Problem requirements: Of the entries below, return only those lines from the line with "61%, Ca 29% |" to the line with "1.32 | H 91% |", exactly, both included.

[Items from a dataset]
| 257.52 | A | 260.43 | 254.67 | 4.78 ± 0.08 | 0.93 | Mg 44%, Ca 39% |
| 264.19 | A | 267.40 | 261.08 | 5.25 ± 0.06 | 1.00 | Mg 51%, Ca 32% |
| 267.86 | A | 272.34 | 263.43 | 7.40 ± 0.14 | 1.39 | Ca 35%, Mg 34%, S 29% |
| 270.35 | A | 273.95 | 266.81 | 5.92 ± 0.10 | 1.10 | Mg 48%, Ca 30%, S 19% |
| 274.56 | A | 279.92 | 269.25 | 8.85 ± 0.18 | 1.62 | Mg 46%, S 42% |
| 281.20 | A | 284.42 | 278.02 | 5.31 ± 0.09 | 0.95 | Mg 46%, Ca 45% |
| 283.49 | A | 287.46 | 279.63 | 6.50 ± 0.07 | 1.15 | Mg 51%, Ca 34% |
| 286.11 | A | 289.96 | 282.33 | 6.33 ± 0.11 | 1.11 | S 63%, Mg 22% |
| 290.47 | A | 293.57 | 287.41 | 5.11 ± 0.09 | 0.88 | Mg 41%, S 32%, Ca 24% |
| 297.80 | A | 300.27 | 295.38 | 4.05 ± 0.07 | 0.68 | Mg 66% |
| 304.56 | A | 309.70 | 299.48 | 8.48 ± 0.16 | 1.40 | Mg 43%, S 42% |
| 306.78 | A | 310.74 | 302.90 | 6.51 ± 0.10 | 1.07 | Mg 57%, Ca 25% |
| 309.62 | A | 314.58 | 304.74 | 8.16 ± 0.14 | 1.32 | Mg 57%, S 30% |
| 317.36 | A | 322.26 | 312.56 | 8.05 ± 0.12 | 1.27 | Mg 73% |
| 318.84 | A | 323.15 | 314.63 | 7.07 ± 0.09 | 1.11 | Mg 64%, Ca 20% |
| 325.14 | A | 328.14 | 322.19 | 4.94 ± 0.09 | 0.76 | Mg 61%, Ca 29% |
| 410.07 | A | 413.13 | 407.35 | 4.79 ± 0.17 | 0.59 | H 87% |
| 440.06 | A | 441.86 | 438.43 | 2.84 ± 0.08 | 0.32 | H 78%, Mg 17% |
| 471.33 | A | 479.73 | 463.45 | 13.51 ± 0.12 | 1.44 | H 93% |
| 517.53 | A | 522.26 | 513.10 | 7.59 ± 0.07 | 0.74 | H 92% |
| 537.50 | A | 547.17 | 528.59 | 15.42 ± 0.26 | 1.44 | H 92% |
| 559.06 | A | 568.25 | 550.53 | 14.70 ± 0.20 | 1.32 | H 91% |
| 605.56 | A | 613.40 | 598.02 | 12.76 ± 0.07 | 1.06 | H 94% |
| 632.90 | A | 638.88 | 627.04 | 9.83 ± 0.14 | 0.78 | H 98% |
| 643.74 | A | 649.95 | 637.94 | 9.97 ± 0.11 | 0.78 | H 96% |
| 676.11 | A | 683.25 | 669.21 | 11.65 ± 0.08 | 0.87 | H 98% |
| 680.51 | A | 686.91 | 674.37 | 10.41 ± 0.04 | 0.77 | H 97% |
| 696.28 | A | 703.86 | 688.76 | 12.53 ± 0.26 | 0.90 | H 97% |
| 710.14 | A | 720.34 | 700.09 | 16.80 ± 0.29 | 1.19 | H 98% |
| 724.33 | A | 734.30 | 714.57 | 16.37 ± 0.22 | 1.14 | H 98% |
| 729.78 | A | 739.13 | 720.60 | 15.38 ± 0.23 | 1.06 | H 97% |
| 737.77 | A | 748.85 | 726.97 | 18.16 ± 0.21 | 1.24 | H 98% |
| 740.22 | A | 753.31 | 727.36 | 21.53 ± 0.33 | 1.46 | H 98%; stretches Mg–H |
| 756.87 | A | 767.91 | 746.07 | 18.12 ± 0.24 | 1.20 | H 99% |
| 762.86 | A | 772.67 | 753.16 | 16.19 ± 0.30 | 1.07 | H 99% |
| 775.82 | A | 787.09 | 764.78 | 18.51 ± 0.26 | 1.20 | H 99% |
| 799.71 | A | 806.60 | 792.93 | 11.34 ± 0.18 | 0.71 | H 99% |
| 803.07 | A | 811.40 | 794.86 | 13.72 ± 0.23 | 0.86 | H 99% |
| 808.35 | A | 819.64 | 797.27 | 18.56 ± 0.28 | 1.15 | H 99% |
| 817.29 | A | 828.51 | 806.21 | 18.51 ± 0.34 | 1.14 | H 99% |
| 822.31 | A | 831.94 | 812.85 | 15.84 ± 0.25 | 0.97 | H 99% |
| 828.73 | A | 839.02 | 818.61 | 16.93 ± 0.27 | 1.03 | H 99% |
| 843.33 | A | 853.18 | 833.59 | 16.26 ± 0.30 | 0.97 | H 99% |
| 848.08 | A | 859.13 | 837.22 | 18.19 ± 0.28 | 1.08 | H 99% |
| 851.95 | A | 860.66 | 843.39 | 14.33 ± 0.23 | 0.84 | H 99% |
| 866.50 | A | 876.11 | 857.07 | 15.80 ± 0.24 | 0.92 | H 99% |
| 875.87 | A | 886.04 | 865.82 | 16.77 ± 0.30 | 0.96 | H 99% |
| 880.08 | A | 890.49 | 869.81 | 17.16 ± 0.30 | 0.98 | H 98% |
| 886.90 | A | 896.44 | 877.48 | 15.73 ± 0.28 | 0.89 | H 99% |
| 898.93 | A | 908.26 | 889.69 | 15.40 ± 0.29 | 0.86 | H 99% |
| 902.30 | A | 913.59 | 891.12 | 18.65 ± 0.36 | 1.04 | H 99% |
| 910.51 | A | 920.66 | 900.47 | 16.75 ± 0.31 | 0.92 | H 99% |
| 915.94 | A | 925.52 | 906.50 | 15.78 ± 0.26 | 0.87 | H 99% |
| 921.37 | A | 931.97 | 910.91 | 17.47 ± 0.31 | 0.95 | H 99% |
| 935.00 | A | 945.25 | 924.90 | 16.88 ± 0.29 | 0.91 | H 99% |
| 936.55 | A | 948.26 | 924.98 | 19.31 ± 0.35 | 1.04 | H 99% |
| 939.00 | A | 949.23 | 928.87 | 16.89 ± 0.33 | 0.90 | H 99% |
| 952.41 | A | 964.30 | 940.72 | 19.56 ± 0.32 | 1.03 | H 99% |
| 953.42 | A | 965.51 | 941.51 | 19.91 ± 0.34 | 1.05 | H 99% |
| 967.38 | A | 979.20 | 955.71 | 19.49 ± 0.35 | 1.01 | H 99% |
| 968.95 | A | 979.11 | 958.91 | 16.76 ± 0.31 | 0.87 | H 99% |
| 988.92 | A | 999.85 | 978.13 | 18.03 ± 0.33 | 0.92 | H 99% |
| 1002.21 | A | 1014.48 | 990.12 | 20.21 ± 0.35 | 1.01 | H 99% |
| 1005.09 | A | 1016.23 | 994.07 | 18.38 ± 0.35 | 0.92 | H 99% |
| 1009.48 | A | 1018.71 | 1000.32 | 15.26 ± 0.33 | 0.76 | H 99% |
| 1013.29 | A | 1025.65 | 1001.05 | 20.41 ± 0.39 | 1.01 | H 99% |
| 1020.98 | A | 1031.99 | 1010.10 | 18.16 ± 0.32 | 0.89 | H 99% |
| 1030.28 | A | 1042.82 | 1017.90 | 20.68 ± 0.36 | 1.01 | H 99% |
| 1033.35 | A | 1045.61 | 1021.29 | 20.19 ± 0.32 | 0.98 | H 100% |
| 1039.87 | A | 1049.02 | 1030.78 | 15.14 ± 0.32 | 0.73 | H 99% |
| 1047.87 | A | 1056.07 | 1039.67 | 13.60 ± 0.32 | 0.65 | H 99% |
| 1054.04 | A | 1061.48 | 1046.58 | 12.36 ± 0.31 | 0.59 | H 99% |
| 1056.98 | A | 1068.72 | 1045.35 | 19.39 ± 0.38 | 0.92 | H 99% |
| 1065.03 | A | 1076.08 | 1054.06 | 18.27 ± 0.37 | 0.86 | H 99%; stretches Mg–H |
| 1074.88 | A | 1085.70 | 1064.18 | 17.85 ± 0.33 | 0.83 | H 99% |
| 1079.76 | A | 1090.26 | 1069.34 | 17.36 ± 0.35 | 0.81 | H 99% |
| 1087.77 | A | 1098.90 | 1076.72 | 18.41 ± 0.38 | 0.85 | H 99%; stretches Mg–H |
| 1093.21 | A | 1105.65 | 1080.92 | 20.51 ± 0.38 | 0.94 | H 99% |
| 1099.95 | A | 1113.44 | 1086.68 | 22.20 ± 0.36 | 1.01 | H 99% |
| 1111.87 | A | 1121.84 | 1101.85 | 16.58 ± 0.45 | 0.75 | H 99%; stretches Mg–H |
| 1146.18 | A | 1155.30 | 1137.07 | 15.12 ± 0.36 | 0.66 | H 100% |
| 1148.65 | A | 1160.52 | 1136.82 | 19.67 ± 0.45 | 0.86 | H 99%; stretches Mg–H |
| 1154.16 | A | 1167.36 | 1140.89 | 21.96 ± 0.58 | 0.96 | H 99%; stretches Mg–H |
| 1156.11 | A | 1168.39 | 1143.96 | 20.27 ± 0.38 | 0.88 | H 99%; stretches Mg–H |
| 1159.88 | A | 1171.38 | 1148.37 | 19.09 ± 0.46 | 0.83 | H 99% |
| 1175.46 | A | 1185.98 | 1165.07 | 17.35 ± 0.32 | 0.74 | H 99%; stretches Mg–H |
| 1185.00 | A | 1201.23 | 1168.83 | 26.88 ± 0.60 | 1.14 | H 99%; stretches Mg–H |
| 1204.35 | A | 1219.27 | 1189.47 | 24.72 ± 0.56 | 1.03 | H 99%; stretches Mg–H |
| 1212.58 | A | 1224.00 | 1201.20 | 18.92 ± 0.43 | 0.78 | H 100% |
| 1228.31 | A | 1242.34 | 1214.31 | 23.26 ± 0.54 | 0.95 | H 99%; stretches Mg–H |
| 1253.33 | A | 1267.95 | 1238.81 | 24.18 ± 0.51 | 0.97 | H 99%; stretches Mg–H |
| 1261.49 | A | 1274.95 | 1248.12 | 22.26 ± 0.46 | 0.89 | H 99%; stretches Mg–H |
| 1287.25 | A | 1301.99 | 1272.62 | 24.37 ± 0.50 | 0.95 | H 99%; stretches Mg–H |
| 1293.38 | A | 1302.26 | 1284.47 | 14.76 ± 0.39 | 0.57 | H 98%; stretches Mg–H |
| 1309.66 | A | 1323.47 | 1295.98 | 22.81 ± 0.43 | 0.87 | H 100%; stretches Mg–H |
| 1321.85 | A | 1330.51 | 1313.03 | 14.50 ± 0.47 | 0.55 | H 98%; stretches Mg–H |
| 1446.45 | A | 1457.74 | 1435.02 | 18.85 ± 0.57 | 0.65 | H 99%; stretches Mg–H |
| 1488.24 | A | 1498.42 | 1477.89 | 17.03 ± 0.54 | 0.57 | H 99%; stretches Mg–H |
| 1515.60 | A | 1525.91 | 1505.08 | 17.28 ± 0.60 | 0.57 | H 99%; stretches Mg–H |
| 1659.32 | A | 1670.64 | 1647.82 | 18.93 ± 0.60 | 0.57 | H 99%; stretches Mg–H |

The slope with pressure (top) and the Grüneisen parameter (bottom) of each mode at Γ of polymorph F1 of Ca5Mg4H14S2. An error bar is half the difference between the slopes from squeezing and from stretching.

The error bars are numerical, and rounded up. They leave out the functional's own error, which is usually the larger, and all effects of temperature.

```
Our DFT code, r²SCAN+rVV10, the forces in the squeezed cell: 50 atoms (P1 at rest), 4×3×3 k-points, 500 eV, 4 s (median of 301 runs) on one NVIDIA H100 GPU
Our DFT code, r²SCAN+rVV10, the forces in the stretched cell: 50 atoms (P1 at rest), 4×3×3 k-points, 500 eV, 4 s (median of 301 runs) on one NVIDIA H100 GPU
```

Response box:
| 325.14 | A | 328.14 | 322.19 | 4.94 ± 0.09 | 0.76 | Mg 61%, Ca 29% |
| 410.07 | A | 413.13 | 407.35 | 4.79 ± 0.17 | 0.59 | H 87% |
| 440.06 | A | 441.86 | 438.43 | 2.84 ± 0.08 | 0.32 | H 78%, Mg 17% |
| 471.33 | A | 479.73 | 463.45 | 13.51 ± 0.12 | 1.44 | H 93% |
| 517.53 | A | 522.26 | 513.10 | 7.59 ± 0.07 | 0.74 | H 92% |
| 537.50 | A | 547.17 | 528.59 | 15.42 ± 0.26 | 1.44 | H 92% |
| 559.06 | A | 568.25 | 550.53 | 14.70 ± 0.20 | 1.32 | H 91% |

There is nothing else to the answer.